* [Work instruction] Each record below should be set down exactly.

==== The data

- SnIn3S8 (space group Cm): ML-r²SCAN+U and HSE06 largest longitudinal component of the piezoelectric stress tensor in any direction 0.95 C/m²
- HgBeTe2 (space group P-4m2): ML-r²SCAN largest longitudinal component of the piezoelectric stress tensor in any direction 0.14 C/m²
- B2PdS (space group I-42d): ML-r²SCAN+rVV10 and r²SCAN largest longitudinal component of the piezoelectric stress tensor in any direction 0.65 C/m²
- RbBe2(BO3)F2 (space group R32): ML-r²SCAN largest longitudinal component of the piezoelectric stress tensor in any direction 0.00 C/m²
- Ag5B3As2S10 (space group Cmm2): ML-r²SCAN largest longitudinal component of the piezoelectric stress tensor in any direction 0.30 C/m²
- MgGa2SiAs4 (space group I-42m): ML-r²SCAN largest longitudinal component of the piezoelectric stress tensor in any direction 0.09 C/m²
- CsSn3O(PO4)(P2O7)2 (space group Cm): ML-r²SCAN largest longitudinal component of the piezoelectric stress tensor in any direction 0.19 C/m²
- LiZn2InSe4 (space group I-42m): ML-r²SCAN largest longitudinal component of the piezoelectric stress tensor in any direction 0.11 C/m²
- Ba2CeAlTe5 (space group Cmc21): ML-r²SCAN+rVV10 and r²SCAN largest longitudinal component of the piezoelectric stress tensor in any direction 0.23 C/m²
- NaGaTeN (space group I212121): ML-r²SCAN largest longitudinal component of the piezoelectric stress tensor in any direction 0.20 C/m²
- AlZnAgHg2S5 (space group Pmm2): ML-r²SCAN largest longitudinal component of the piezoelectric stress tensor in any direction 0.50 C/m²
- Na2OsO3 (space group Cmc21): ML-r²SCAN largest longitudinal component of the piezoelectric stress tensor in any direction 0.50 C/m²
- BaCl2F8 (space group I-4): ML-r²SCAN largest longitudinal component of the piezoelectric stress tensor in any direction 0.24 C/m²
- ZnFe2TeSe3 (space group P1): ML-r²SCAN+rVV10 and r²SCAN largest longitudinal component of the piezoelectric stress tensor in any direction 0.15 C/m²
- Mg2ScNbO6 (space group R3): ML-r²SCAN largest longitudinal component of the piezoelectric stress tensor in any direction 1.29 C/m²
- Ag2In2SeS3 (space group C2): ML-r²SCAN+rVV10 and r²SCAN largest longitudinal component of the piezoelectric stress tensor in any direction 0.40 C/m²
- MnHf(MoO4)3 (space group R3c): ML-r²SCAN+U and HSE06 largest longitudinal component of the piezoelectric stress tensor in any direction 0.16 C/m²
- MgCd3S4 (space group Pmn21): ML-r²SCAN largest longitudinal component of the piezoelectric stress tensor in any direction 0.49 C/m²
- SrLaAsSe (space group R3m): ML-r²SCAN+rVV10 and r²SCAN largest longitudinal component of the piezoelectric stress tensor in any direction 0.13 C/m²
- K2Li6Hg3PdS7 (space group Cm): ML-r²SCAN largest longitudinal component of the piezoelectric stress tensor in any direction 0.43 C/m²
- CdBe2Te3 (space group Cc): ML-r²SCAN+rVV10 and r²SCAN largest longitudinal component of the piezoelectric stress tensor in any direction 0.08 C/m²
- Be3CdGeO5 (space group Fdd2): ML-r²SCAN largest longitudinal component of the piezoelectric stress tensor in any direction 0.98 C/m²
- HgHf(SeO4)3 (space group R3c): ML-r²SCAN+U and HSE06 largest longitudinal component of the piezoelectric stress tensor in any direction 0.21 C/m²
- VBi4O8 (space group P1): ML-r²SCAN+U and HSE06 largest longitudinal component of the piezoelectric stress tensor in any direction 2.93 C/m²
- Cu2Sn2SiTe6 (space group Cc): ML-r²SCAN largest longitudinal component of the piezoelectric stress tensor in any direction 0.60 C/m²
- SrPt2S3 (space group P41212): ML-r²SCAN largest longitudinal component of the piezoelectric stress tensor in any direction 0.00 C/m²
- AgZn3InSe5 (space group P1): ML-r²SCAN largest longitudinal component of the piezoelectric stress tensor in any direction 0.14 C/m²
- MgCdSn2Sb4 (space group I-4): ML-r²SCAN+rVV10 and r²SCAN largest longitudinal component of the piezoelectric stress tensor in any direction 0.03 C/m²
- NdHfF7 (space group P21): ML-r²SCAN largest longitudinal component of the piezoelectric stress tensor in any direction 0.27 C/m²
- SrAg2SnS4 (space group I222): ML-r²SCAN largest longitudinal component of the piezoelectric stress tensor in any direction 0.09 C/m²
- MgCd2S3 (space group Imm2): ML-r²SCAN+rVV10 and r²SCAN largest longitudinal component of the piezoelectric stress tensor in any direction 0.37 C/m²
- KGaCl4 (space group P212121): ML-r²SCAN+rVV10 and r²SCAN largest longitudinal component of the piezoelectric stress tensor in any direction 0.07 C/m²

========

* [Your solution]
- SnIn3S8 (space group Cm): ML-r²SCAN+U and HSE06 largest longitudinal component of the piezoelectric stress tensor in any direction 0.95 C/m²
- HgBeTe2 (space group P-4m2): ML-r²SCAN largest longitudinal component of the piezoelectric stress tensor in any direction 0.14 C/m²
- B2PdS (space group I-42d): ML-r²SCAN+rVV10 and r²SCAN largest longitudinal component of the piezoelectric stress tensor in any direction 0.65 C/m²
- RbBe2(BO3)F2 (space group R32): ML-r²SCAN largest longitudinal component of the piezoelectric stress tensor in any direction 0.00 C/m²
- Ag5B3As2S10 (space group Cmm2): ML-r²SCAN largest longitudinal component of the piezoelectric stress tensor in any direction 0.30 C/m²
- MgGa2SiAs4 (space group I-42m): ML-r²SCAN largest longitudinal component of the piezoelectric stress tensor in any direction 0.09 C/m²
- CsSn3O(PO4)(P2O7)2 (space group Cm): ML-r²SCAN largest longitudinal component of the piezoelectric stress tensor in any direction 0.19 C/m²
- LiZn2InSe4 (space group I-42m): ML-r²SCAN largest longitudinal component of the piezoelectric stress tensor in any direction 0.11 C/m²
- Ba2CeAlTe5 (space group Cmc21): ML-r²SCAN+rVV10 and r²SCAN largest longitudinal component of the piezoelectric stress tensor in any direction 0.23 C/m²
- NaGaTeN (space group I212121): ML-r²SCAN largest longitudinal component of the piezoelectric stress tensor in any direction 0.20 C/m²
- AlZnAgHg2S5 (space group Pmm2): ML-r²SCAN largest longitudinal component of the piezoelectric stress tensor in any direction 0.50 C/m²
- Na2OsO3 (space group Cmc21): ML-r²SCAN largest longitudinal component of the piezoelectric stress tensor in any direction 0.50 C/m²
- BaCl2F8 (space group I-4): ML-r²SCAN largest longitudinal component of the piezoelectric stress tensor in any direction 0.24 C/m²
- ZnFe2TeSe3 (space group P1): ML-r²SCAN+rVV10 and r²SCAN largest longitudinal component of the piezoelectric stress tensor in any direction 0.15 C/m²
- Mg2ScNbO6 (space group R3): ML-r²SCAN largest longitudinal component of the piezoelectric stress tensor in any direction 1.29 C/m²
- Ag2In2SeS3 (space group C2): ML-r²SCAN+rVV10 and r²SCAN largest longitudinal component of the piezoelectric stress tensor in any direction 0.40 C/m²
- MnHf(MoO4)3 (space group R3c): ML-r²SCAN+U and HSE06 largest longitudinal component of the piezoelectric stress tensor in any direction 0.16 C/m²
- MgCd3S4 (space group Pmn21): ML-r²SCAN largest longitudinal component of the piezoelectric stress tensor in any direction 0.49 C/m²
- SrLaAsSe (space group R3m): ML-r²SCAN+rVV10 and r²SCAN largest longitudinal component of the piezoelectric stress tensor in any direction 0.13 C/m²
- K2Li6Hg3PdS7 (space group Cm): ML-r²SCAN largest longitudinal component of the piezoelectric stress tensor in any direction 0.43 C/m²
- CdBe2Te3 (space group Cc): ML-r²SCAN+rVV10 and r²SCAN largest longitudinal component of the piezoelectric stress tensor in any direction 0.08 C/m²
- Be3CdGeO5 (space group Fdd2): ML-r²SCAN largest longitudinal component of the piezoelectric stress tensor in any direction 0.98 C/m²
- HgHf(SeO4)3 (space group R3c): ML-r²SCAN+U and HSE06 largest longitudinal component of the piezoelectric stress tensor in any direction 0.21 C/m²
- VBi4O8 (space group P1): ML-r²SCAN+U and HSE06 largest longitudinal component of the piezoelectric stress tensor in any direction 2.93 C/m²
- Cu2Sn2SiTe6 (space group Cc): ML-r²SCAN largest longitudinal component of the piezoelectric stress tensor in any direction 0.60 C/m²
- SrPt2S3 (space group P41212): ML-r²SCAN largest longitudinal component of the piezoelectric stress tensor in any direction 0.00 C/m²
- AgZn3InSe5 (space group P1): ML-r²SCAN largest longitudinal component of the piezoelectric stress tensor in any direction 0.14 C/m²
- MgCdSn2Sb4 (space group I-4): ML-r²SCAN+rVV10 and r²SCAN largest longitudinal component of the piezoelectric stress tensor in any direction 0.03 C/m²
- NdHfF7 (space group P21): ML-r²SCAN largest longitudinal component of the piezoelectric stress tensor in any direction 0.27 C/m²
- SrAg2SnS4 (space group I222): ML-r²SCAN largest longitudinal component of the piezoelectric stress tensor in any direction 0.09 C/m²
- MgCd2S3 (space group Imm2): ML-r²SCAN+rVV10 and r²SCAN largest longitudinal component of the piezoelectric stress tensor in any direction 0.37 C/m²
- KGaCl4 (space group P212121): ML-r²SCAN+rVV10 and r²SCAN largest longitudinal component of the piezoelectric stress tensor in any direction 0.07 C/m²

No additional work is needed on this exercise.